Task to carry out:
Take down each entry exactly as written.

Dataset entries:
● ● ● ● ● ● ●
Computed values

## a-HfO$_2$ with an OH site density of 6.7 sites/nm², tricarbonyl(1,3-cyclohexadiene)ruthenium adsorbed, A = 1.19 nm² per cell
r²SCAN+rVV10 results
remark: one patch of a glass that a learned potential made
d$_{min}$(O_molecule–H_surface): 2.17 Å
Q$_{Bader}$(adsorbate): -0.03 e

## non-crystalline Si$_3$N$_4$ with 4.3 surface NH$_2$ and 4.3 surface NH per square nanometer, W(CO)6 adsorbed, A = 1.16 nm² per cell
r²SCAN+rVV10 results
remark: one patch of a glass that a learned potential made; the slab has a lower form
d$_{min}$(O_molecule–H_surface): 2.40 Å
Q$_{Bader}$(adsorbate): -0.04 e

## a-SiO$_2$ with an OH site density of 4.1 sites/nm², MoO2Br2 adsorbed, A = 1.45 nm² per cell
r²SCAN+rVV10 results
remark: one patch of a glass that a learned potential made; the slab has a lower form
d$_{min}$(O_molecule–H_surface): 1.87 Å
Q$_{Bader}$(adsorbate): 0.04 e

## a-Al$_2$O$_3$ with an OH site density of 7.2 sites/nm², Mo(CO)6 adsorbed on a full inhibitor layer of iodoethane (bound by EtI + H* → C2H5* + HI; 4.5 per nm²), less one molecule per cell,, A = 1.11 nm² per cell
r²SCAN+rVV10 results
remark: one patch of a glass that a learned potential made; the slab has a lower form
d$_{min}$(O_molecule–H_surface): 2.11 Å
h(Mo) of the precursor above the uppermost heavy atom of the unperturbed layer: 2.1 Å
Q$_{Bader}$(adsorbate): -0.04 e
● ● ● ● ● ● ●
Your solution:
Computed values

## a-HfO$_2$ with an OH site density of 6.7 sites/nm², tricarbonyl(1,3-cyclohexadiene)ruthenium adsorbed, A = 1.19 nm² per cell
r²SCAN+rVV10 results
remark: one patch of a glass that a learned potential made
d$_{min}$(O_molecule–H_surface): 2.17 Å
Q$_{Bader}$(adsorbate): -0.03 e

## non-crystalline Si$_3$N$_4$ with 4.3 surface NH$_2$ and 4.3 surface NH per square nanometer, W(CO)6 adsorbed, A = 1.16 nm² per cell
r²SCAN+rVV10 results
remark: one patch of a glass that a learned potential made; the slab has a lower form
d$_{min}$(O_molecule–H_surface): 2.40 Å
Q$_{Bader}$(adsorbate): -0.04 e

## a-SiO$_2$ with an OH site density of 4.1 sites/nm², MoO2Br2 adsorbed, A = 1.45 nm² per cell
r²SCAN+rVV10 results
remark: one patch of a glass that a learned potential made; the slab has a lower form
d$_{min}$(O_molecule–H_surface): 1.87 Å
Q$_{Bader}$(adsorbate): 0.04 e

## a-Al$_2$O$_3$ with an OH site density of 7.2 sites/nm², Mo(CO)6 adsorbed on a full inhibitor layer of iodoethane (bound by EtI + H* → C2H5* + HI; 4.5 per nm²), less one molecule per cell,, A = 1.11 nm² per cell
r²SCAN+rVV10 results
remark: one patch of a glass that a learned potential made; the slab has a lower form
d$_{min}$(O_molecule–H_surface): 2.11 Å
h(Mo) of the precursor above the uppermost heavy atom of the unperturbed layer: 2.1 Å
Q$_{Bader}$(adsorbate): -0.04 e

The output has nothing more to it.